### What the task asks
Would you repeat all the lines below, exactly as they stand?

### Input data
▼▼▼

# A comparison of methods: TaBi6SbF40 (part 2 of 2)

The nominal charges in TaBi6SbF40 are Ta +5, Bi +5, Sb +5 and F -1.

VASP's OUTCAR for polymorph S82, relaxed in r2SCAN+D3(BJ)
  FREE ENERGIE OF THE ION-ELECTRON SYSTEM (eV)
  ---------------------------------------------------
  free  energy   TOTEN  =      -657.95447289 eV
  energy  without entropy=     -657.95447289  energy(sigma->0) =     -657.95447289
 Edisp (eV)   -2.33942
  in kB      -4.99271    -4.95960    -4.89059     0.17319    -0.12788     0.13392
  external pressure =       -4.95 kB  Pullay stress =        0.00 kB
 VOLUME and BASIS-vectors are now :
 -----------------------------------------------------------------------------
  energy-cutoff  :      600.00
  volume of cell :      686.46
      direct lattice vectors                 reciprocal lattice vectors
     7.648548682  0.034776107  0.029742007     0.131070706 -0.040708280 -0.036480521
     2.944591111  9.510591257 -0.033173277    -0.000436049  0.105242849 -0.010920503
     2.940706907  0.993490540  9.457026007    -0.000413742  0.000497196  0.105817911
  length of vectors
     7.648685567  9.956056616  9.953397483     0.142012403  0.105808812  0.105819888

VASP's OUTCAR for polymorph S82, relaxed in r2SCAN+D4
  FREE ENERGIE OF THE ION-ELECTRON SYSTEM (eV)
  ---------------------------------------------------
  free  energy   TOTEN  =      -657.90687181 eV
  energy  without entropy=     -657.90687181  energy(sigma->0) =     -657.90687181
  Edisp (eV):   -2.30148
  in kB      -3.60788    -3.56436    -3.62610    -0.10832     0.10660    -0.06309
  external pressure =       -3.60 kB  Pullay stress =        0.00 kB
 VOLUME and BASIS-vectors are now :
 -----------------------------------------------------------------------------
  energy-cutoff  :      600.00
  volume of cell :      683.04
      direct lattice vectors                 reciprocal lattice vectors
     7.633792127  0.030797734  0.026233625     0.131285881 -0.040676640 -0.036456096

▲▲▲

### Expected answer
# A comparison of methods: TaBi6SbF40 (part 2 of 2)

The nominal charges in TaBi6SbF40 are Ta +5, Bi +5, Sb +5 and F -1.

VASP's OUTCAR for polymorph S82, relaxed in r2SCAN+D3(BJ)
  FREE ENERGIE OF THE ION-ELECTRON SYSTEM (eV)
  ---------------------------------------------------
  free  energy   TOTEN  =      -657.95447289 eV
  energy  without entropy=     -657.95447289  energy(sigma->0) =     -657.95447289
 Edisp (eV)   -2.33942
  in kB      -4.99271    -4.95960    -4.89059     0.17319    -0.12788     0.13392
  external pressure =       -4.95 kB  Pullay stress =        0.00 kB
 VOLUME and BASIS-vectors are now :
 -----------------------------------------------------------------------------
  energy-cutoff  :      600.00
  volume of cell :      686.46
      direct lattice vectors                 reciprocal lattice vectors
     7.648548682  0.034776107  0.029742007     0.131070706 -0.040708280 -0.036480521
     2.944591111  9.510591257 -0.033173277    -0.000436049  0.105242849 -0.010920503
     2.940706907  0.993490540  9.457026007    -0.000413742  0.000497196  0.105817911
  length of vectors
     7.648685567  9.956056616  9.953397483     0.142012403  0.105808812  0.105819888

VASP's OUTCAR for polymorph S82, relaxed in r2SCAN+D4
  FREE ENERGIE OF THE ION-ELECTRON SYSTEM (eV)
  ---------------------------------------------------
  free  energy   TOTEN  =      -657.90687181 eV
  energy  without entropy=     -657.90687181  energy(sigma->0) =     -657.90687181
  Edisp (eV):   -2.30148
  in kB      -3.60788    -3.56436    -3.62610    -0.10832     0.10660    -0.06309
  external pressure =       -3.60 kB  Pullay stress =        0.00 kB
 VOLUME and BASIS-vectors are now :
 -----------------------------------------------------------------------------
  energy-cutoff  :      600.00
  volume of cell :      683.04
      direct lattice vectors                 reciprocal lattice vectors
     7.633792127  0.030797734  0.026233625     0.131285881 -0.040676640 -0.036456096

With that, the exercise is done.